-- PROBLEM STATEMENT --
Please write out each entry exactly as it appears.

════════════════

First-principles data

SrPdGe3 in I4mm, r2SCAN structure by r2SCAN meta-GGA => ρ₀λ product along a (constant mean free path approximation) 13.6 ×10⁻¹⁶ Ω m², c-axis ρ₀λ figure of merit in the constant-mean-free-path approximation 20.7 ×10⁻¹⁶ Ω m², constant-mean-free-path ρλ (harmonic mean over the three principal axes) 15.4 ×10⁻¹⁶ Ω m²
monoclinic Rb$_{3}$Cu$_{8}$Se$_{6}$ in C2/m, No. 12, r2SCAN-optimized geometry with lattice parameters b < c < a by HSE06 hybrid DFT => constant-mean-free-path ρλ (harmonic mean over the three principal axes) 54.6 ×10⁻¹⁶ Ω m²
AgAuCd2 in Fm-3m, r2SCAN structure by r2SCAN with spin–orbit coupling (remark: the lattice has imaginary phonons at 295 K in one or more functionals) => ρ₀λ product (constant mean free path approximation) 9.76 ×10⁻¹⁶ Ω m²
orthorhombic LaOs$_{2}$B$_{2}$ in Fddd, No. 70, r2SCAN-relaxed structure, a < b < c by r2SCAN meta-GGA => ρ₀λ product along a (constant mean free path approximation) 45.0 ×10⁻¹⁶ Ω m², ρ₀λ product along b (constant mean free path approximation) 20.0 ×10⁻¹⁶ Ω m², c-axis ρ₀λ figure of merit in the constant-mean-free-path approximation 21.1 ×10⁻¹⁶ Ω m², constant-mean-free-path ρλ (harmonic mean over the three principal axes) 25.1 ×10⁻¹⁶ Ω m²
orthorhombic Rb$_{2}$Au$_{3}$ in Immm, No. 71, r2SCAN-relaxed structure, a < b < c by HSE06 hybrid DFT => ρ₀λ product along a (constant mean free path approximation) 23.7 ×10⁻¹⁶ Ω m², ρ₀λ product along b (constant mean free path approximation) 23.1 ×10⁻¹⁶ Ω m², c-axis ρ₀λ figure of merit in the constant-mean-free-path approximation 74.1 ×10⁻¹⁶ Ω m², constant-mean-free-path ρλ (harmonic mean over the three principal axes) 30.3 ×10⁻¹⁶ Ω m²
Cu2Sb in P4/nmm, r2SCAN structure by HSE06 hybrid DFT => ρ₀λ product along a (constant mean free path approximation) 10.7 ×10⁻¹⁶ Ω m², c-axis ρ₀λ figure of merit in the constant-mean-free-path approximation 15.0 ×10⁻¹⁶ Ω m², constant-mean-free-path ρλ (harmonic mean over the three principal axes) 11.8 ×10⁻¹⁶ Ω m²
tetragonal CaZn$_{2}$Al$_{2}$ in I4/mmm, No. 139, cell and coordinates from the r²SCAN meta-GGA by DFT (PBEsol) => ρ₀λ product along a (constant mean free path approximation) 11.2 ×10⁻¹⁶ Ω m², c-axis ρ₀λ figure of merit in the constant-mean-free-path approximation 12.3 ×10⁻¹⁶ Ω m², constant-mean-free-path ρλ (harmonic mean over the three principal axes) 11.6 ×10⁻¹⁶ Ω m²
B2 YAg, cell and coordinates from the r²SCAN meta-GGA by LAK => ρ₀λ product (constant mean free path approximation) 12.3 ×10⁻¹⁶ Ω m²
SnP in I4mm, r2SCAN structure by r2SCAN with spin–orbit coupling => ρ₀λ product along a (constant mean free path approximation) 8.98 ×10⁻¹⁶ Ω m², c-axis ρ₀λ figure of merit in the constant-mean-free-path approximation 70.5 ×10⁻¹⁶ Ω m², constant-mean-free-path ρλ (harmonic mean over the three principal axes) 12.7 ×10⁻¹⁶ Ω m²
ThCr2Si2-type SrCo$_{2}$Si$_{2}$, cell and coordinates from the r²SCAN meta-GGA by LAK => ρ₀λ product along a (constant mean free path approximation) 23.9 ×10⁻¹⁶ Ω m², c-axis ρ₀λ figure of merit in the constant-mean-free-path approximation 17.7 ×10⁻¹⁶ Ω m², constant-mean-free-path ρλ (harmonic mean over the three principal axes) 21.4 ×10⁻¹⁶ Ω m²
tetragonal LaAlGe in I4$_{1}$md, No. 109, cell and coordinates from the r²SCAN meta-GGA by LAK => ρ₀λ product along a (constant mean free path approximation) 117 ×10⁻¹⁶ Ω m², c-axis ρ₀λ figure of merit in the constant-mean-free-path approximation 161 ×10⁻¹⁶ Ω m², constant-mean-free-path ρλ (harmonic mean over the three principal axes) 128 ×10⁻¹⁶ Ω m²
pyrite-type PdSb$_{2}$, cell and coordinates from the r²SCAN meta-GGA by HSE06 hybrid DFT => ρ₀λ product (constant mean free path approximation) 31.4 ×10⁻¹⁶ Ω m²
Ir by RPBE (remark: not checked against measurements) => ρ₀λ product (constant mean free path approximation) 3.77 ×10⁻¹⁶ Ω m²
Hf5Rh2In4 in Pbam, r2SCAN structure, axes c < a < b by r2SCAN with spin–orbit coupling => ρ₀λ product along a (constant mean free path approximation) 81.2 ×10⁻¹⁶ Ω m², ρ₀λ product along b (constant mean free path approximation) 225 ×10⁻¹⁶ Ω m², c-axis ρ₀λ figure of merit in the constant-mean-free-path approximation 15.1 ×10⁻¹⁶ Ω m², constant-mean-free-path ρλ (harmonic mean over the three principal axes) 36.1 ×10⁻¹⁶ Ω m²
C49 TiSi2 in Cmcm by r2SCAN with spin–orbit coupling (remark: not checked against measurements) => ρ₀λ product along a (constant mean free path approximation) 18.8 ×10⁻¹⁶ Ω m², ρ₀λ product along b (constant mean free path approximation) 42.2 ×10⁻¹⁶ Ω m², c-axis ρ₀λ figure of merit in the constant-mean-free-path approximation 18.2 ×10⁻¹⁶ Ω m², direction-averaged ρ₀λ product (constant mean free path approximation) 22.8 ×10⁻¹⁶ Ω m²
Y2Ni12P7 in P-6, r2SCAN structure by HSE06 hybrid DFT => ρ₀λ product along a (constant mean free path approximation) 51.4 ×10⁻¹⁶ Ω m², c-axis ρ₀λ figure of merit in the constant-mean-free-path approximation 12.9 ×10⁻¹⁶ Ω m², constant-mean-free-path ρλ (harmonic mean over the three principal axes) 25.8 ×10⁻¹⁶ Ω m²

════════════════

-- TASK OUTPUT --
First-principles data

SrPdGe3 in I4mm, r2SCAN structure by r2SCAN meta-GGA => ρ₀λ product along a (constant mean free path approximation) 13.6 ×10⁻¹⁶ Ω m², c-axis ρ₀λ figure of merit in the constant-mean-free-path approximation 20.7 ×10⁻¹⁶ Ω m², constant-mean-free-path ρλ (harmonic mean over the three principal axes) 15.4 ×10⁻¹⁶ Ω m²
monoclinic Rb$_{3}$Cu$_{8}$Se$_{6}$ in C2/m, No. 12, r2SCAN-optimized geometry with lattice parameters b < c < a by HSE06 hybrid DFT => constant-mean-free-path ρλ (harmonic mean over the three principal axes) 54.6 ×10⁻¹⁶ Ω m²
AgAuCd2 in Fm-3m, r2SCAN structure by r2SCAN with spin–orbit coupling (remark: the lattice has imaginary phonons at 295 K in one or more functionals) => ρ₀λ product (constant mean free path approximation) 9.76 ×10⁻¹⁶ Ω m²
orthorhombic LaOs$_{2}$B$_{2}$ in Fddd, No. 70, r2SCAN-relaxed structure, a < b < c by r2SCAN meta-GGA => ρ₀λ product along a (constant mean free path approximation) 45.0 ×10⁻¹⁶ Ω m², ρ₀λ product along b (constant mean free path approximation) 20.0 ×10⁻¹⁶ Ω m², c-axis ρ₀λ figure of merit in the constant-mean-free-path approximation 21.1 ×10⁻¹⁶ Ω m², constant-mean-free-path ρλ (harmonic mean over the three principal axes) 25.1 ×10⁻¹⁶ Ω m²
orthorhombic Rb$_{2}$Au$_{3}$ in Immm, No. 71, r2SCAN-relaxed structure, a < b < c by HSE06 hybrid DFT => ρ₀λ product along a (constant mean free path approximation) 23.7 ×10⁻¹⁶ Ω m², ρ₀λ product along b (constant mean free path approximation) 23.1 ×10⁻¹⁶ Ω m², c-axis ρ₀λ figure of merit in the constant-mean-free-path approximation 74.1 ×10⁻¹⁶ Ω m², constant-mean-free-path ρλ (harmonic mean over the three principal axes) 30.3 ×10⁻¹⁶ Ω m²
Cu2Sb in P4/nmm, r2SCAN structure by HSE06 hybrid DFT => ρ₀λ product along a (constant mean free path approximation) 10.7 ×10⁻¹⁶ Ω m², c-axis ρ₀λ figure of merit in the constant-mean-free-path approximation 15.0 ×10⁻¹⁶ Ω m², constant-mean-free-path ρλ (harmonic mean over the three principal axes) 11.8 ×10⁻¹⁶ Ω m²
tetragonal CaZn$_{2}$Al$_{2}$ in I4/mmm, No. 139, cell and coordinates from the r²SCAN meta-GGA by DFT (PBEsol) => ρ₀λ product along a (constant mean free path approximation) 11.2 ×10⁻¹⁶ Ω m², c-axis ρ₀λ figure of merit in the constant-mean-free-path approximation 12.3 ×10⁻¹⁶ Ω m², constant-mean-free-path ρλ (harmonic mean over the three principal axes) 11.6 ×10⁻¹⁶ Ω m²
B2 YAg, cell and coordinates from the r²SCAN meta-GGA by LAK => ρ₀λ product (constant mean free path approximation) 12.3 ×10⁻¹⁶ Ω m²
SnP in I4mm, r2SCAN structure by r2SCAN with spin–orbit coupling => ρ₀λ product along a (constant mean free path approximation) 8.98 ×10⁻¹⁶ Ω m², c-axis ρ₀λ figure of merit in the constant-mean-free-path approximation 70.5 ×10⁻¹⁶ Ω m², constant-mean-free-path ρλ (harmonic mean over the three principal axes) 12.7 ×10⁻¹⁶ Ω m²
ThCr2Si2-type SrCo$_{2}$Si$_{2}$, cell and coordinates from the r²SCAN meta-GGA by LAK => ρ₀λ product along a (constant mean free path approximation) 23.9 ×10⁻¹⁶ Ω m², c-axis ρ₀λ figure of merit in the constant-mean-free-path approximation 17.7 ×10⁻¹⁶ Ω m², constant-mean-free-path ρλ (harmonic mean over the three principal axes) 21.4 ×10⁻¹⁶ Ω m²
tetragonal LaAlGe in I4$_{1}$md, No. 109, cell and coordinates from the r²SCAN meta-GGA by LAK => ρ₀λ product along a (constant mean free path approximation) 117 ×10⁻¹⁶ Ω m², c-axis ρ₀λ figure of merit in the constant-mean-free-path approximation 161 ×10⁻¹⁶ Ω m², constant-mean-free-path ρλ (harmonic mean over the three principal axes) 128 ×10⁻¹⁶ Ω m²
pyrite-type PdSb$_{2}$, cell and coordinates from the r²SCAN meta-GGA by HSE06 hybrid DFT => ρ₀λ product (constant mean free path approximation) 31.4 ×10⁻¹⁶ Ω m²
Ir by RPBE (remark: not checked against measurements) => ρ₀λ product (constant mean free path approximation) 3.77 ×10⁻¹⁶ Ω m²
Hf5Rh2In4 in Pbam, r2SCAN structure, axes c < a < b by r2SCAN with spin–orbit coupling => ρ₀λ product along a (constant mean free path approximation) 81.2 ×10⁻¹⁶ Ω m², ρ₀λ product along b (constant mean free path approximation) 225 ×10⁻¹⁶ Ω m², c-axis ρ₀λ figure of merit in the constant-mean-free-path approximation 15.1 ×10⁻¹⁶ Ω m², constant-mean-free-path ρλ (harmonic mean over the three principal axes) 36.1 ×10⁻¹⁶ Ω m²
C49 TiSi2 in Cmcm by r2SCAN with spin–orbit coupling (remark: not checked against measurements) => ρ₀λ product along a (constant mean free path approximation) 18.8 ×10⁻¹⁶ Ω m², ρ₀λ product along b (constant mean free path approximation) 42.2 ×10⁻¹⁶ Ω m², c-axis ρ₀λ figure of merit in the constant-mean-free-path approximation 18.2 ×10⁻¹⁶ Ω m², direction-averaged ρ₀λ product (constant mean free path approximation) 22.8 ×10⁻¹⁶ Ω m²
Y2Ni12P7 in P-6, r2SCAN structure by HSE06 hybrid DFT => ρ₀λ product along a (constant mean free path approximation) 51.4 ×10⁻¹⁶ Ω m², c-axis ρ₀λ figure of merit in the constant-mean-free-path approximation 12.9 ×10⁻¹⁶ Ω m², constant-mean-free-path ρλ (harmonic mean over the three principal axes) 25.8 ×10⁻¹⁶ Ω m²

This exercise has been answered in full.